— EXERCISE BRIEF —
Look at each line of the listing. Copy those that hold the string "further".

— DATA SECTION —

{"compound": "In2Mn2O7", "space_group": "Fd-3m, #227", "system": "oxygen vacancy diffusion, ion charge: -2, path: the easiest", "method": "ML-r²SCAN+U on a learned potential's paths", "diffusion energy barrier [eV]": 0.84}
{"compound": "Fm-3m Mg2Sn(110) on Fm-3m Cu(111), fit 4", "method": "ML-r²SCAN+rVV10", "remark": "this method failed a lab check", "work of separation (WoS) [J m⁻²]": 2.02}
{"compound": "Co3O4", "space_group": "Fd-3m", "method": "ML-r²SCAN+U, with HSE06's ε∞", "static dielectric constant κ": 9.0}
{"compound": "Sn2Ag2Ta", "space_group": "I4/mmm, #139", "system": "Ag_Sn–Sn_Ag double antisite, charge: 0", "method": "ML-r2SCAN", "antisite pair formation energy (nearby sites) [eV]": 0.77}
{"compound": "CaP4O11", "space_group": "P21/c, #14", "method": "ML-HSE06", "predicted VBM–CBM gap [eV]": 7.44}
{"compound": "NASICON-type RbSn2P3O12", "system": "point defect F_O, at the chemical potential limit most favorable to the defect", "method": "ML-r²SCAN with HSE06 band edges", "remark": "further charges may be stable", "defect formation enthalpy with the Fermi energy at midgap [eV]": 0.12}
{"compound": "K2Au", "space_group": "P63/mmc", "method": "ML-PBEsol+SOC", "electron-phonon resistivity at 300 K [μΩ-cm]": 37.0}
{"compound": "Sn (110)/Ca3SiO (001)", "method": "ML-r²SCAN+rVV10 with HSE06 band edges", "remark": "this method failed a lab check", "Ec − EF at the interface [eV]": 0.70}
{"compound": "GaInAs2", "space_group": "I-42d, #122", "system": "point defect Mg_Ga", "method": "ML-r²SCAN+rVV10 with HSE06 band edges", "remark": "further charges may be stable", "charge-state transition level (−/0) referenced to the VBM [eV]": 0.01}
{"compound": "AlPtNb", "space_group": "Imma, #74", "method": "ML-r2SCAN", "bulk elastic modulus [GPa]": 211}
{"compound": "amorphous Zn65Ge20W15 oxide", "method": "ML-r²SCAN with HSE06's shift", "remark": "a learned potential made the glass; this method failed a lab check", "predicted Tauc-plot optical bandgap [eV]": 3.72}
{"compound": "Y7Ca (11-21)", "space_group": "P6/mmm, #191", "method": "ML-r2SCAN", "fluorine adsorption energy calculated with the r²SCAN functional [eV]": -3.57}
{"compound": "NbInCd2O6", "space_group": "P21/c, #14", "system": "T/K = 300", "method": "ML-r2SCAN", "monoisotopic lattice thermal conductivity [W/(m K)]": 2.95}
{"compound": "Co5Fe35Ga3Si21", "space_group": "Pbam, #55", "method": "ML-r2SCAN", "intraband plasma frequency [eV]": 1.73}
{"compound": "crystalline NbZrC2 on a-HfO2", "method": "ML-r2SCAN", "remark": "a learned potential made the glass; this method failed a lab check", "effective work function [eV]": 4.05}
{"compound": "HfRu (110)/CuScO2 (11-20)", "method": "ML-r²SCAN+rVV10 with HSE06 band edges", "remark": "this method failed a lab check", "Ec − EF at the interface [eV]": 1.44}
Q: What does ML-r2SCAN+U+rVV10 give for Mn2K3I2Cl5 in I4/mmm, tetragonal?
A: The mh* is 2.9 m_0.

Task: estimate the ML-r2SCAN+rVV10 result for K2Ba3NaIn7As8 in R3m.
Answer: mh* 0.4 m_0

Task: estimate the ML-r2SCAN result for SbS5As in P2_12_12_1, orthorhombic.
Answer: mh* 2.5 m_0

Q: What does ML-r2SCAN give for Cr3Al2VS8 in R3m, rhombohedral?
A: The mh* is 4 m_0.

{"compound": "rhombohedral Ta32MnAl15Ru2Rh6", "space_group": "R3m, No. 160", "method": "ML-DFT (r2SCAN)", "bulk modulus B [GPa]": 201}
{"compound": "orthorhombic Ge3Pt3Se8S4", "space_group": "Fmmm, No. 69", "system": "temperature: 300", "method": "ML-r2SCAN+rVV10", "average lattice thermal conductivity κ_L at 300 K without isotope scattering (Boltzmann transport equation, r2SCAN) [W/m-K]": 11.3}
{"compound": "tetragonal Sr2SnO4", "space_group": "P4_2/ncm, No. 138", "system": "interstitial B", "method": "an ML model of the study of a defect (r2SCAN, against HSE06's band edges, with one trapped carrier's self-interaction removed)", "remark": "further charges may be stable", "ΔH_f of the defect at E_F = E_VBM + E_g/2 in its most favorable growth limit [eV]": 1.59}
{"compound": "monoclinic K2CrP2S7", "space_group": "C2/m, No. 12", "method": "ML-r2SCAN+rVV10", "bulk modulus B [GPa]": 20.5}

- WRh2AgNi2 in R-3m, #166: ML-DFT (r2SCAN) spin polarisation of current 7 %
- La2Rh4MnAs3 in P-4m2: ML-DFT (r2SCAN) spin polarisation of current 13 %
- Ni5Co2Sb2 in C2/m, #12: ML-DFT (r2SCAN) spin polarisation of current 61 %
- GaIn3Mn2 in P-3m1, #164: ML-DFT (r2SCAN) spin polarisation of current 44 %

Estimates from a network trained on simulations for known or invented materials:

[ML-r²SCAN] MnMg3B2 (space group P6/mmm), (21-31) surface: surface energy per unit area = 1.13 J/m²
[ML-r²SCAN+rVV10 with HSE06 band edges] L12 NbRh3(110) on an orthorhombic BaB2Se6(001) substrate (remark: this method failed a lab check): Schottky barrier height for electrons = 1.41 eV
Properties predicted by machine learning for possibly hypothetical materials:

At the ML-r²SCAN level, a neutral Ti vacancy in orthorhombic Ti6VSn (Amm2) (under titanium-rich conditions) shows a unrelaxed formation energy of 1.94 eV.

At the ML-r²SCAN level, a neutral Ga vacancy in hexagonal CaRh2Ga (P63/mmc) (under gallium-rich conditions) shows a unrelaxed formation energy of 3.13 eV.

At the ML-r²SCAN level, a neutral N vacancy in tetragonal Ba4Al2N (I41/amd) (under nitrogen-rich conditions) shows a unrelaxed formation energy of 2.36 eV.

At the ML-r²SCAN level, a neutral Ge vacancy in monoclinic Cu15Al4Ge (C2) (under germanium-rich conditions) shows a unrelaxed formation energy of 1.29 eV.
{"compound": "TiRuIrAl", "space_group": "Pmma", "method": "ML-r2SCAN meta-GGA", "modulus of rigidity (G) [GPa]": 142}
{"compound": "Mn2Mo(100) surface", "space_group": "Cmcm", "method": "ML-r2SCAN meta-GGA", "vacuum work function [eV]": 4.01}
{"compound": "stack with a mixed oxide of tantalum (50%) and samarium (50%) between amorphous SiO2 and amorphous HfO2", "method": "ML-r2SCAN meta-GGA", "remark": "a learned potential made the glass; this method failed a lab check; the HfO2 is largely crystalline", "threshold voltage shift ΔV_th [V]": -0.245}
{"compound": "C5H9N2O8Y", "space_group": "C2221", "method": "ML-r2SCAN+rVV10", "conduction-band effective mass [m₀]": 7.4}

Approximate values from a learned model for known or invented materials.

Compound; Symmetry; System; Method; Remark; Ionisation energy [eV]
YAlS3; P1; (1-12) surface, from the bulk band edges; ML-DFT (r2SCAN); -; 6.48
orthorhombic TlTbO3; Pnma; (100) surface plane, from the bulk band edges; ML-hybrid DFT (HSE06); 4f levels left out; 6.75
BaZn2Si2O7; Cmcm; (111) surface, from the bulk band edges; ML-hybrid DFT (HSE06); -; 7.04
monoclinic Zn3BiO3F5; P2_1/m; (100) surface plane, from the bulk band edges; ML-hybrid DFT (HSE06); -; 8.98
K2MoS4; Pnma; (100) surface, from the bulk band edges; ML-hybrid DFT (HSE06); -; 5.73
triclinic LiNaKAs; P1; (10-1) surface plane, from the bulk band edges; ML-DFT (r2SCAN); -; 2.39
rhombohedral bismuth oxide; R-3c; (01-12) surface plane, from the bulk band edges; ML-DFT (r2SCAN); -; 4.84
CrGaSe3; Pnma; (001) surface, from the bulk band edges; ML-r2SCAN+rVV10; -; 5.70
triclinic Bi4P6Se18; P-1; (001) surface plane, from the bulk band edges; ML-r2SCAN+rVV10; -; 5.93
triclinic Rb2SiP4O13; P-1; (01-1) surface plane, from the bulk band edges; ML-hybrid DFT (HSE06); -; 8.59
Sr2GeS4; P21/c; (10-1) surface, from the bulk band edges; ML-r2SCAN+rVV10; -; 5.22
orthorhombic Ga2MnSeO8; Cmmm; (010) surface plane, from the bulk band edges; ML-hybrid DFT (HSE06); -; 8.78
monoclinic InSc3Se6; C2/c; (11-1) surface plane, from the bulk band edges; ML-hybrid DFT (HSE06); -; 6.09
Li4HgTeO6; C2; (22-1) surface, from the bulk band edges; ML-DFT (r2SCAN); -; 6.15
monoclinic Ga(OH)2I·2H2O; C2/c; (110) surface plane, from the bulk band edges; ML-r2SCAN+rVV10; -; 6.93
cubic Dy2CaO4; Fd-3m; (310) surface plane, from the bulk band edges; ML-DFT (r2SCAN); 4f levels left out; 5.06
Ba2H2Se; P-3m1; (11-20) surface, from the bulk band edges; ML-DFT (r2SCAN); -; 4.11
monoclinic Mo4HgFe4Ba2O20; P2_1; (001) surface plane, from the bulk band edges; ML-hybrid DFT (HSE06); -; 6.39
triclinic FeCo3F12; P-1; (221) surface plane, from the bulk band edges; ML-hybrid DFT (HSE06); -; 11.23
rhombohedral lanthanum indate; R-3c; (11-20) surface plane, from the bulk band edges; ML-DFT (r2SCAN); -; 6.16
orthorhombic potassium perrhenate; Pnma; (010) surface plane, from the bulk band edges; ML-DFT (r2SCAN); -; 8.16
BaMgBe2F8; C2/m; (10-1) surface, from the bulk band edges; ML-DFT (r2SCAN); -; 9.55
monoclinic lanthanum dititanate; C2/m; (001) surface plane, from the bulk band edges; ML-hybrid DFT (HSE06); -; 7.35
tetragonal strontium selenide; P-42_1c; (112) surface plane, from the bulk band edges; ML-r2SCAN+rVV10; -; 4.60
rhombohedral CoGd3O6; R-3; (10-11) surface plane, from the bulk band edges; ML-r2SCAN+U; -; 5.20
Cu3Ga4PS6; R3; (01-12) surface, from the bulk band edges; ML-hybrid DFT (HSE06); -; 5.86
orthorhombic AgMgP; Pnma; (210) surface plane, from the bulk band edges; ML-hybrid DFT (HSE06); -; 4.59
orthorhombic WCsSbO6; Pbcn; (120) surface plane, from the bulk band edges; ML-hybrid DFT (HSE06); -; 8.17
tetragonal SnCa3O5; P4/nmm; (001) surface plane, from the bulk band edges; ML-DFT (r2SCAN); -; 4.41
triclinic Tl4SiCS6; P-1; (1-11) surface plane, from the bulk band edges; ML-r2SCAN+rVV10; -; 5.19
cubic lead selenide; Fm-3m; (331) surface plane, from the bulk band edges; ML-r2SCAN+rVV10; -; 4.47
orthorhombic GaYMg2Te5; Cmc2_1; (100) surface plane, from the bulk band edges; ML-r2SCAN+rVV10; -; 5.44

— OUTPUT —
{"compound": "NASICON-type RbSn2P3O12", "system": "point defect F_O, at the chemical potential limit most favorable to the defect", "method": "ML-r²SCAN with HSE06 band edges", "remark": "further charges may be stable", "defect formation enthalpy with the Fermi energy at midgap [eV]": 0.12}
{"compound": "GaInAs2", "space_group": "I-42d, #122", "system": "point defect Mg_Ga", "method": "ML-r²SCAN+rVV10 with HSE06 band edges", "remark": "further charges may be stable", "charge-state transition level (−/0) referenced to the VBM [eV]": 0.01}
{"compound": "tetragonal Sr2SnO4", "space_group": "P4_2/ncm, No. 138", "system": "interstitial B", "method": "an ML model of the study of a defect (r2SCAN, against HSE06's band edges, with one trapped carrier's self-interaction removed)", "remark": "further charges may be stable", "ΔH_f of the defect at E_F = E_VBM + E_g/2 in its most favorable growth limit [eV]": 1.59}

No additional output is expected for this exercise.